DESCRIPTION OF THE TASK
Repeat nothing but the lines below running from the one containing "a-ErO1.09N0.27/4H-SiC heterojunction &" to the one containing "LaAl0.75Y0.25O3/Sr0.5Ca0.5Sn0.5Ti0.5O3 heterojunction grown". Keep both end lines.

RECORDS TO USE
========================================================================
Crystal  Space group  System  Method  Remark  Result
orthorhombic CaZn2S3  Imm2, No. 44  interstitial H (H_i), in the growth regime where the defect forms most readily  ML-r2SCAN with HSE06 band edges  further charges may be stable  formation energy ΔEf with the Fermi level at the center of the bandgap 1.42 eV
Pb2NbO2(SeO3)2F  P21  Pb on Nb's site, in the growth that favours it most  ML-r2SCAN with HSE06 band edges  further charges may be stable  formation energy ΔEf with the Fermi level at the center of the bandgap 1.54 eV
orthorhombic phosphorus(V) oxide  Pnma, No. 62  N substituting for O (NO), in the growth regime where the defect forms most readily  ML-r2SCAN+rVV10 with HSE06 band edges  further charges may be stable  formation energy ΔEf with the Fermi level at the center of the bandgap 0.90 eV
cubic carbon  Fd-3m, No. 227  substitutional Tl (TlC)  an ML model of the study of a defect (r2SCAN, against HSE06's band edges)  further charges may be stable  defect formation energy at mid-gap under the most favorable growth conditions 8.67 eV
Cu2Ga2Se3S  C2  Mg on Ga's site, in the growth that favours it most  ML-r2SCAN+rVV10 with HSE06 band edges  further charges may be stable  formation energy ΔEf with the Fermi level at the center of the bandgap 0.20 eV
rhombohedral Cd4TeSe3  R3m, No. 160  Te-on-Se antisite (TeSe), in the growth regime where the defect forms most readily  ML-r2SCAN+rVV10 with HSE06 band edges  further charges may be stable  formation energy ΔEf with the Fermi level at the center of the bandgap -0.05 eV
monoclinic Ag2Al2TeS3  C2, No. 5  Te-on-Al antisite (TeAl), in the growth regime where the defect forms most readily  ML-r2SCAN with HSE06 band edges  further charges may be stable  formation energy ΔEf with the Fermi level at the center of the bandgap 2.48 eV
Sr2BN2F  Pnma  F on N's site, in the growth that favours it most  ML-r2SCAN with HSE06 band edges  further charges may be stable  formation energy ΔEf with the Fermi level at the center of the bandgap 1.47 eV
Al2O3  R-3c  Co on Al's site, in the growth that favours it most  ML-r2SCAN with HSE06 band edges  further charges may be stable  formation energy ΔEf with the Fermi level at the center of the bandgap 0.35 eV
Be7CaTi8O24  I4mm  Nb on Ti's site  an ML model of the study of a defect (r2SCAN, against HSE06's band edges, with one trapped carrier's self-interaction removed)  further charges may be stable  defect formation energy at mid-gap under the most favorable growth conditions -0.63 eV
orthorhombic Ba2Ti5N8  Pmn2_1, No. 31  interstitial Ti (Ti_i), in the growth regime where the defect forms most readily  ML-r2SCAN with HSE06 band edges  further charges may be stable  formation energy ΔEf with the Fermi level at the center of the bandgap 0.32 eV
rhombohedral Sr2Si7O16  R-3, No. 148  Li substituting for Sr (LiSr), in the growth regime where the defect forms most readily  ML-r2SCAN with HSE06 band edges  further charges may be stable  formation energy ΔEf with the Fermi level at the center of the bandgap 0.14 eV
orthorhombic OsAs2 (101) with a tetragonal ZrO2 (001) overlayer | ML-r2SCAN+rVV10 with HSE06 band edges | VBO (film relative to the substrate): -3.78 eV
Ga (010)/TeO2 (101) | ML-r2SCAN+rVV10 with HSE06 band edges | Schottky barrier Φ_n: 1.52 eV
orthorhombic InGaN2 (110) [wurtzite (10-10)] with a hexagonal Ca5P3O12F (11-20) overlayer | ML-r2SCAN+rVV10 with HSE06 band edges | VBO (film relative to the substrate): -2.17 eV
Cu in Pm-3n, dilute Ga solute | ML-DFT (r2SCAN) | solution enthalpy referenced to the pure solute element: -0.41 eV
Ti3Ir on a 3C-SiC (001) substrate | ML-DFT (r2SCAN) | interface energy per unit area: 1.21 J/m²
Rh3AgSb12 in R-3 | ML-r2SCAN+rVV10 | predicted electronic band gap: 0.00 eV
cubic Cu3Au (100) deposited on orthorhombic Sb2Se3 (100) | ML-r2SCAN+rVV10 with HSE06 band edges (remark: this method failed a lab check) | Schottky barrier Φ_n: 0.51 eV
K4Y3SbSe8 in R-3m, F on Se's site | ML-DD-RSH-CAM (remark: further charges may be stable) | donor level (1+/0) above E_v: 2.32 eV
amorphous Sn83Hf11Bi6 oxide | ML-r2SCAN+rVV10 (remark: a learned potential made the glass) | formation energy per atom: -1.96 eV atom⁻¹
amorphous Hf54B46 oxynitride with 25% N | ML-r2SCAN+rVV10 (remark: a learned potential made the glass) | density (d): 6.89 g/cc
K3TlI4 in I4/mmm | ML-r2SCAN+rVV10 | modulus of rigidity: 7.0 GPa
amorphous Si52In32Zn16 oxide | ML-r2SCAN+rVV10 (remark: a learned potential made the glass) | density (d): 4.16 g/cc
monolayer GaSe on NbC(100) | ML-r2SCAN+rVV10 with HSE06 band edges (remark: this method failed a lab check) | Schottky barrier Φ_n: 0.38 eV
interface of GaSb with AlP (substrate: GaP(001)) | ML-HSE06 + SOC (remark: this method failed a lab check) | CBO (second layer relative to the first layer): -0.14 eV
Rb2Mg3Br8 in C2/m | ML-r2SCAN+rVV10 | hole mass: 4.6 m_e
Ba2Sr2SiTe2 in Fdd2 | ML-r2SCAN+rVV10 | modulus of rigidity: 17.5 GPa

Output of a DFT surrogate for real and hypothetical materials (not calculations):

Crystal	Symmetry	Case	Functional	Remark	Result
Ir(001)/Li$_{2}$SiO$_{3}$(100) interface	-	-	ML-r2SCAN+rVV10 with HSE06 band edges	-	electron barrier height 3.63 eV
Sc6WN8	Fm-3m	neutral N vacancy, N-rich	ML-r2SCAN meta-GGA	-	energy of formation 2.32 eV
monolayer arsenene on Mg(0001)	-	-	ML-r2SCAN+rVV10	-	unrelaxed W$_{sep}$ 0.47 J/m²
Mg$_{2}$V$_{8}$Ga$_{6}$Pt$_{3}$O$_{32}$	Pmma	-	ML-r2SCAN+U	-	shear modulus of elasticity 81 GPa
MgGa$_{8}$In$_{2}$	C2/m	-	ML-r2SCAN meta-GGA	-	predicted band gap 0.00 eV
Cu2Br3F	C2/m	-	ML-r2SCAN+rVV10	-	CBM effective mass 5.1 m_0
(110) RbAlTe$_{2}$ surface	I4/mcm	-	ML-r2SCAN+rVV10	-	E$_{vac}$ − E$_{VBM}$ 3.26 eV
cubic Zn$_{3}$N$_{2}$	-	-	ML-r2SCAN meta-GGA	-	mean linear CTE at 300 K 11.3 10⁻⁶/K
Cr$_{3}$Ru$_{4}$Rh$_{4}$Au$_{3}$	I-42m	-	ML-r2SCAN meta-GGA	-	bulk modulus K 204 GPa
amorphous 85.9SiO$_{2}$·4.7Al$_{2}$O$_{3}$·9.4MgO	-	-	ML-r2SCAN+rVV10	a learned potential made the glass	E 73 GPa
a-Al$_{6}$As$_{66}$Te$_{28}$	-	-	ML-r2SCAN+rVV10	a learned potential made the glass	energy of formation ΔE$_{f}$ 0.05 eV atom⁻¹
LaGe/GaN(0001) stack	-	-	ML-r2SCAN with HSE06 band edges	this method failed a lab check	electron barrier height 0.58 eV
Approximate values from a learned model.

According to ML-DFT (r2SCAN), trigonal Cs3N in P-31m, No. 162 (remark: without LO-TO splitting) has a highest zone-center phonon of 347 cm-1.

Estimates from a network trained on simulations for real and hypothetical materials (not first-principles results).

Compound & Space group & System & Functional & Remark & Result \\
\hline
CdMgS (Cd fraction 0.6875)/InGaAs (In fraction 0.0625) heterojunction grown on GaAs(110) & - & - & ML-HSE06+SOC & this method failed a lab check & valence-band edge of Cd0.6875Mg0.3125S above that of In0.0625Ga0.9375As -1.7 eV \\
trigonal ZrNa2Se2 & P-3m1, trigonal & - & ML-DFT-HSE06 & - & predicted VBM–CBM gap 0.0 eV \\
trigonal Al8Ti8S3N9 & P3m1, trigonal & - & ML-DFT-r2SCAN & - & modulus of rigidity (G) 91 GPa \\
a-ErO1.09N0.27/4H-SiC heterojunction & - & - & ML-r2SCAN with hybrid band edges & a learned potential made the glass; this method failed a lab check; 4f levels left out & conduction-band edge of Er1O1.09N0.27 above that of 4H-SiC -0.3 eV \\
a-La0.6Y0.4O1.5/gallium nitride heterojunction & - & - & ML-r2SCAN with hybrid band edges & a learned potential made the glass; this method failed a lab check & conduction-band edge of La0.6Y0.4O1.5 above that of GaN 1.6 eV \\
orthorhombic GaBeSiN3 & C222, orthorhombic & - & ML-DFT-HSE06 & - & predicted VBM–CBM gap 5.2 eV \\
ZnS & F-43m & S migration by the vacancy mechanism, charge: -2, path: the easiest & ML-r2SCAN+rVV10 on a learned potential's paths & - & migration energy ΔEm 1.8 eV \\
MoAl5 on InGaP2(110) & - & - & ML-DFT-r2SCAN & - & interface energy 1.0 J/m^2 \\
1L tungsten diselenide/gold(111) interface & - & - & ML-r2SCAN+rVV10 & - & work of adhesion W_adh for rigid separation 0.6 J/m^2 \\
tetragonal GaCu3 & I4/mmm, tetragonal & - & ML-DFT-r2SCAN & - & formation energy -0.1 eV/atom \\
orthorhombic Pt5Pd2Ge(121) surface & Pbam, orthorhombic & - & ML-DFT-r2SCAN & - & vacuum work function 5.4 eV \\
rhombohedral UAc6O12 & R-3, rhombohedral & - & ML-DFT-r2SCAN & - & static εr 17 \\
Ni3Ge12Mo4N9 & Pmc21 & - & ML-DFT-r2SCAN & - & B0 165 GPa \\
IrW7Se16 & Amm2 & (122) surface & ML-r2SCAN+rVV10 & - & vacuum work function 5.1 eV \\
aluminum nitride (10-10) with an YRh5 overlayer & - & - & ML-DFT-r2SCAN & - & interface energy 1.2 J/m^2 \\
orthorhombic Pa2SnSe6 & Ima2, orthorhombic & - & ML-r2SCAN+rVV10 & - & predicted VBM–CBM gap 0.7 eV \\
nickel monoaluminide (110) on top of tantalum(V) nitride (110) & - & - & ML-r2SCAN+rVV10 & this method failed a lab check & interfacial work of separation 1.5 J/m^2 \\
LaAl0.75Y0.25O3/Sr0.5Ca0.5Sn0.5Ti0.5O3 heterojunction grown on SrTiO3(001) & - & - & an ML model of a dielectric-dependent hybrid+SOC & this method failed a lab check & valence-band edge of LaAl0.75Y0.25O3 above that of Sr0.5Ca0.5Sn0.5Ti0.5O3 0.4 eV \\
triclinic W4PdIn2O16 & P-1, triclinic & - & ML-r2SCAN+rVV10 & - & predicted VBM–CBM gap 1.5 eV \\
Te3Se3 & R3 & - & ML-r2SCAN and r2SCAN+rVV10 & - & high-frequency relative permittivity 17 \\
silicon(110) with a PtPb4 overlayer, with segregated Sc & - & - & ML-r2SCAN with HSE06 band edges & this method failed a lab check & Schottky barrier height for electrons 0.5 eV \\
I4/mmm K2MgH4(001) on Cmce P(010) & - & - & ML-r2SCAN+rVV10 & this method failed a lab check & interfacial work of separation 0.3 J/m^2 \\
cubic platinum & P4132, cubic & Mg at infinite dilution & ML-DFT-r2SCAN & - & heat of solution with respect to the pure elemental solute -2.6 eV \\
orthorhombic AlSbSeS2 & Pnma, orthorhombic & N incorporated on the S sublattice & ML-DD-RSH-CAM & further charges may be stable & (0/-) acceptor level above the valence band 0.4 eV \\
## Al19S25Se56 glass
ML-r2SCAN with HSE06's shift results
remark: a learned potential made the glass; this method failed a lab check
estimated E_Tauc: 1.52 eV

## PbTiO3/SrZrO3 on LaScO3(001)
an ML model of a dielectric-dependent hybrid with spin–orbit coupling results
remark: this method failed a lab check
valence band offset ΔE_v (positive if lower in the second layer): 1.58 eV

## Ba2AgBr3 (P21/m)
ML-hybrid DFT (HSE06) results
high-frequency dielectric constant: 4.51

## Ga10Ge14Sb32Se44 glass
ML-r2SCAN+D3 results
remark: a learned potential made the glass
estimated E_gap (excl. tail states): 1.31 eV

## RbHoS2 (10-14)/NiSi (111), coincidence cell 4
ML-r2SCAN+rVV10 results
remark: this method failed a lab check
work of separation: 1.26 J/m²

## KAc(CN2)2 (I422)
ML-DFT (r2SCAN) results
electron effective mass m*: 0.79 mₑ

## Co (Im-3m), dilute Nb solute
ML-DFT (r2SCAN) results
impurity solution energy relative to its pure element: 0.02 eV

## Nd5V4Te (I4/m), (100)-oriented surface
ML-r2SCAN+rVV10 results
electron work function: 2.95 eV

Estimates from a network trained on simulations for possibly hypothetical materials (not calculations)

Compound & Method & Remark & Result \\
\hline
amorphous La-Si-Al-O (cation ratio La:Si:Al = 52:29:19) & ML-DFT (r2SCAN) & a learned potential made the glass & predicted gap with tail states 4.39 eV \\
amorphous Ta53Si39Ti8 oxynitride with 27% N & ML-DFT (r2SCAN) & a learned potential made the glass & predicted gap with tail states 2.39 eV \\
amorphous Al21.8Si17.1O49.5N11.6 & ML-hybrid DFT (HSE06) & a learned potential made the glass & predicted gap with tail states 4.57 eV \\
amorphous silicon-sulfur (71 at.% Si and 29 at.% S) & ML-r2SCAN+D3 & a learned potential made the glass & predicted gap without tail states 1.75 eV \\
amorphous Y26Si11.7O62.3 & ML-hybrid DFT (HSE06) & a learned potential made the glass & predicted gap with tail states 5.40 eV \\
amorphous La14.6Si11.1Ta6.6Ti2.4O65.3 & ML-hybrid DFT (HSE06) & a learned potential made the glass & predicted gap with tail states 5.05 eV \\
amorphous Al27.5Ga5.7Y4.9Sr2.4O59.5 & ML-DFT (r2SCAN) & a learned potential made the glass & predicted gap with tail states 3.97 eV \\
amorphous Al17Ta12.6Si3.4Ti1O65.9 & ML-hybrid DFT (HSE06) & a learned potential made the glass & predicted gap with tail states 4.80 eV \\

{"compound": "Mg4Zn2CdHg2S9", "space_group": "I-4m2", "method": "ML-r2SCAN+rVV10", "isotopically pure average lattice thermal conductivity at 300 K (r2SCAN, BTE) [W m⁻¹ K⁻¹]": 2.87}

Properties predicted by machine learning for real and hypothetical materials (not first-principles results):

ML-r²SCAN+U run on KRbCr2C4O12 (R-3, no. 148) finished: electron effective mass m* = 5.8 m0
ML-r²SCAN+rVV10 run on calcium zinc selenide Ca3ZnSe4 (P-43m, no. 215) finished: electron effective mass m* = 0.32 m0
ML-r2SCAN run on SrAl2Si3O4N4 (Cmc2_1, no. 36) finished: electron effective mass m* = 0.47 m0
ML-r²SCAN+rVV10 run on rubidium sodium arsenide RbNa5As2 (Immm, no. 71) finished: electron effective mass m* = 0.125 m0
ML-r²SCAN+rVV10 run on C9H21MgIN3 (P-1, no. 2) finished: electron effective mass m* = 2.32 m0
ML-r2SCAN run on SrVOF5 (Pbcm, no. 57) finished: electron effective mass m* = 21.0 m0
ML-r²SCAN+rVV10 run on CuC10N2F6I4Cl2 (P-1, no. 2) finished: electron effective mass m* = 13.1 m0
ML-r2SCAN run on Zr7O13(TeO3) (P1) finished: electron effective mass m* = 3.7 m0
ML-r²SCAN+U run on sodium cobalt titanium fluoride NaCoTi2F11 (C2/m, no. 12) finished: electron effective mass m* = 14.0 m0
ML-r2SCAN run on YSiO3F (P-62c) finished: electron effective mass m* = 0.59 m0
ML-r²SCAN+rVV10 run on yttrium nickel iodide Y6NiI10 (P-1, no. 2) finished: electron effective mass m* = 1.10 m0
ML-r²SCAN+rVV10 run on C8H18N4O3 (C2/c) finished: electron effective mass m* = 4.4 m0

Estimates, from a fitted model

Columns: ML-estimated highest optical phonon frequency [cm^-1]; ML-estimated thermal conductivity [W/m·K]; ML-estimated linear thermal expansion coefficient [10⁻⁶/K]; ML-estimated Young's modulus E [GPa]
Ca2PHO = 1700, 3.14, 13.9, 90
LuH1.96O0.001N0.019 = 1200, 44.4, 15.2, 140
Be0.53Zn0.47S = 570, 12.7, 7.4, 120
NdCrS4 = 440, 2.10, 11.2, 90
B5Se2 = 1200, 31.4, 8.1, 160
Ca2InSiN = 570, 3.28, 14.2, 100
Cs2CoSe2 = 270, 0.84, 25.7, 21
Al0.002Cr2.006Ga0.002Ni0.982O4 = 680, 7.3, 7.6, 160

{"compound": "amorphous (TiO₂)₀.₅₈(ZrO₂)₀.₄₂", "method": "ML-r²SCAN+rVV10", "remark": "a learned potential made the glass", "density [g/cm³]": 4.65}
{"compound": "amorphous Co₅₉Zr₁₅B₂₆ (at.%)", "method": "ML-r²SCAN", "remark": "a learned potential made the glass", "density [g/cm³]": 7.78}
{"compound": "amorphous (Al₂O₃)₀.₃₁₆(SrO)₀.₄₆₁(HfO₂)₀.₂₂₄", "method": "ML-r²SCAN+rVV10", "remark": "a learned potential made the glass", "density [g/cm³]": 4.73}
{"compound": "amorphous (In₂O₃)₀.₄₆(SnO₂)₀.₃₈(SiO₂)₀.₁₆₁", "method": "ML-r²SCAN+rVV10", "remark": "a learned potential made the glass", "density [g/cm³]": 6.34}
TiS on AlN(0001) | ML-r2SCAN | interfacial energy γ: 1.54 J/m²
Ca₂In on Si(111), with segregated P | ML-r2SCAN | interfacial energy γ: -0.36 J/m²
Ru₂Si on 3C-SiC(100) | ML-r2SCAN | interfacial energy γ: 1.61 J/m²
Pt3In on InAs(110) | ML-r2SCAN | interfacial energy γ: 0.38 J/m²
Neural-network predictions for real and hypothetical materials:

With ML-r2SCAN+rVV10, we obtain for a-Ge-As-Se (31 at.% As and 26 at.% Se, balance Ge) (remark: a learned potential made the glass) an energy of formation from the elements of 0.01 eV per atom. Calculations on amorphous Ge46Al43Zr11 oxide with ML-r2SCAN+rVV10 (remark: a learned potential made the glass) yield a mass per unit volume of 4.04 g cm⁻³. Calculations on La3GeN(110) (Pm-3m) with ML-r2SCAN+rVV10 yield a surface energy of 1.00 J m-2. Calculations on CoBeYRbH7 (Cmcm) with ML-r²SCAN yield a conduction-band effective mass of 0.74 m₀. Calculations on PbGeS2(11-20) (R3m) with ML-r2SCAN+rVV10 yield a surface energy of 0.42 J m-2. With ML-r²SCAN, we obtain for the interchange of one Ge atom and one Sr atom in Al3SrGe (I4mm) (charge: 0) a swap energy ΔE_swap for two nearby atoms of 3.47 eV. Calculations on amorphous Sb19Ga4Te77 with ML-r2SCAN+D3 (remark: a learned potential made the glass) yield a predicted electronic band gap ignoring tail states of 0.86 eV. With ML-r2SCAN with HSE06 band edges, we obtain for an YCu5/c-BN(110) Schottky junction (remark: this method failed a lab check) an electron injection barrier of 2.56 eV. With ML-r2SCAN+rVV10 with HSE06 band edges, we obtain for single-layer GaS supported on Pb(111) (remark: this method failed a lab check) an electron injection barrier of 0.45 eV. Calculations on amorphous B54Mg46 oxynitride with 28% N with ML-r2SCAN+rVV10 (remark: a learned potential made the glass) yield an energy of formation from the elements of -2.23 eV per atom. With ML-r2SCAN with HSE06 band edges, we obtain for a FeB4/AlP(001) Schottky junction (remark: this method failed a lab check) an electron injection barrier of 0.61 eV. Calculations on Co(0001) on Nb2C(01−11) (anti-CdI2 structure) with ML-r2SCAN+rVV10 (remark: this method failed a lab check) yield a work of separation W_sep of 3.97 J m-2.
According to ML-r2SCAN meta-GGA, the (01-15) surface of rhombohedral N3Sn2Ti5 (R-3m) has an E_surf of 1.43 J/m². According to ML-r²SCAN+U, triclinic CoO8RbSe2 (P-1) has a hole mass of 6.4 m₀. According to ML-r2SCAN meta-GGA, the (100) surface of SrLa4N5 (Immm) has an OH adsorption energy (r2SCAN) of -0.73 eV. According to ML-r2SCAN meta-GGA, monoclinic BiNa2SbSe4 (Cm) has an electronic part of the relative permittivity at the r²SCAN level of 10.0.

{"compound": "Cu(111) on ZnAl2O4(001) (spinel structure)", "method": "ML-r²SCAN+rVV10", "remark": "this method failed a lab check", "interface separation energy [J m⁻²]": 0.9}
{"compound": "BL La2AsBr2", "method": "ML-r²SCAN+rVV10", "remark": "this method failed a lab check", "separation energy per unit area [J m⁻²]": 0.20}
{"compound": "I-42d CuAlSe2(110) on P3121 AlPO4(10-10)", "method": "ML-r²SCAN+rVV10 with HSE06 band edges", "VBO (CuAlSe2 − AlPO4) [eV]": 5.0}
{"compound": "BaGe0.5Ti0.5O3/AgSb0.25Nb0.75O3 interface grown on BaHf0.75Ti0.25O3(001)", "method": "an ML model of a dielectric-dependent hybrid + spin-orbit coupling", "remark": "this method failed a lab check", "CBO (AgNb0.75Sb0.25O3 − BaTi0.5Ge0.5O3) [eV]": -1.0}
{"compound": "CsAg2NbTe4", "space_group": "C2", "system": "temperature: 300", "method": "ML-r²SCAN+rVV10", "isotope-pure κ_ph at T = 300 K, averaged over directions (BTE, r2SCAN) [W/(m·K)]": 0.4}
{"compound": "amorphous Ta0.59Al0.28Y0.13O2.09", "method": "ML-r²SCAN with HSE06's shift", "remark": "a learned potential made the glass; this method failed a lab check", "predicted Tauc optical gap [eV]": 4.9}
{"compound": "NASICON-type KZr2(AsO4)3", "method": "ML-HSE06", "ε_inf": 2.8}
{"compound": "ScSi/In2AsP(001) Schottky contact", "method": "ML-r²SCAN", "interfacial energy [J m⁻²]": -0.3}
{"compound": "glassy silicon strontium tantalum oxynitride (Sr/(Si+Sr+Ta) = 0.24, Ta/(Si+Sr+Ta) = 0.14, N/(N+O) = 0.29)", "method": "ML-r²SCAN", "remark": "a learned potential made the glass", "formation energy E_f [eV/atom]": -2.4}
{"compound": "Sr5Bi2Te8", "space_group": "P-3m1", "system": "(0001) facet", "method": "ML-r²SCAN+rVV10", "E_vac − E_VBM [eV]": 5.9}
{"compound": "rock-salt KI(100)/orthorhombic InVO4(011) interface", "method": "ML-r²SCAN+rVV10 with HSE06 band edges", "VBO (KI − InVO4) [eV]": 1.6}
{"compound": "NbNi3/CdSe(0001) Schottky contact", "method": "ML-r²SCAN", "interfacial energy [J m⁻²]": 1.0}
IIRC the ML-estimated cell parameter a of CuGaS8Ni4 (F-43m) is around 9.19 Å. IIRC the ML-estimated formation enthalpy of Pd3Sb7 is around -0.38 eV/at.. IIRC the ML-estimated band gap of AlRbGe3Se8 is around 2.03 electron-volts. IIRC the ML-estimated volume per atom of FeGd3O7 is around 12.75 Å³. IIRC the ML-estimated ε_0 of Bi2Co4O9 is around 18. IIRC the ML-estimated room-temperature thermal conductivity of Rh2NbLa3O10 is around 2.06 W/(m K). IIRC the ML-estimated formation enthalpy of LuNdO3 is around -3.84 eV/at.. IIRC the ML-estimated bulk modulus of Al3Ba4SbF22 is around 53 GPa. IIRC the ML-estimated room-temperature thermal conductivity of LaP3Ge is around 1.96 W/(m K). IIRC the ML-estimated band gap of PtC2N2 is around 3.49 electron-volts. IIRC the ML-estimated band gap of LiCr3PbS6 is around 1.18 electron-volts. IIRC the ML-estimated band gap of Li0.18Hf0.2Si0.8Se2 is around 2.23 electron-volts. IIRC the ML-estimated bulk modulus of Hf2MgC is around 101 GPa. IIRC the ML-estimated band gap of W5Bi2O18 is around 2.89 electron-volts. IIRC the ML-estimated band gap of Al0.1323B0.0027Ga0.365In0.5P is around 2.09 electron-volts. IIRC the ML-estimated volume per atom of Na2SrGeO4 is around 14.27 Å³.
========================================================================
ANSWER FOR THIS EXERCISE
a-ErO1.09N0.27/4H-SiC heterojunction & - & - & ML-r2SCAN with hybrid band edges & a learned potential made the glass; this method failed a lab check; 4f levels left out & conduction-band edge of Er1O1.09N0.27 above that of 4H-SiC -0.3 eV \\
a-La0.6Y0.4O1.5/gallium nitride heterojunction & - & - & ML-r2SCAN with hybrid band edges & a learned potential made the glass; this method failed a lab check & conduction-band edge of La0.6Y0.4O1.5 above that of GaN 1.6 eV \\
orthorhombic GaBeSiN3 & C222, orthorhombic & - & ML-DFT-HSE06 & - & predicted VBM–CBM gap 5.2 eV \\
ZnS & F-43m & S migration by the vacancy mechanism, charge: -2, path: the easiest & ML-r2SCAN+rVV10 on a learned potential's paths & - & migration energy ΔEm 1.8 eV \\
MoAl5 on InGaP2(110) & - & - & ML-DFT-r2SCAN & - & interface energy 1.0 J/m^2 \\
1L tungsten diselenide/gold(111) interface & - & - & ML-r2SCAN+rVV10 & - & work of adhesion W_adh for rigid separation 0.6 J/m^2 \\
tetragonal GaCu3 & I4/mmm, tetragonal & - & ML-DFT-r2SCAN & - & formation energy -0.1 eV/atom \\
orthorhombic Pt5Pd2Ge(121) surface & Pbam, orthorhombic & - & ML-DFT-r2SCAN & - & vacuum work function 5.4 eV \\
rhombohedral UAc6O12 & R-3, rhombohedral & - & ML-DFT-r2SCAN & - & static εr 17 \\
Ni3Ge12Mo4N9 & Pmc21 & - & ML-DFT-r2SCAN & - & B0 165 GPa \\
IrW7Se16 & Amm2 & (122) surface & ML-r2SCAN+rVV10 & - & vacuum work function 5.1 eV \\
aluminum nitride (10-10) with an YRh5 overlayer & - & - & ML-DFT-r2SCAN & - & interface energy 1.2 J/m^2 \\
orthorhombic Pa2SnSe6 & Ima2, orthorhombic & - & ML-r2SCAN+rVV10 & - & predicted VBM–CBM gap 0.7 eV \\
nickel monoaluminide (110) on top of tantalum(V) nitride (110) & - & - & ML-r2SCAN+rVV10 & this method failed a lab check & interfacial work of separation 1.5 J/m^2 \\
LaAl0.75Y0.25O3/Sr0.5Ca0.5Sn0.5Ti0.5O3 heterojunction grown on SrTiO3(001) & - & - & an ML model of a dielectric-dependent hybrid+SOC & this method failed a lab check & valence-band edge of LaAl0.75Y0.25O3 above that of Sr0.5Ca0.5Sn0.5Ti0.5O3 0.4 eV \\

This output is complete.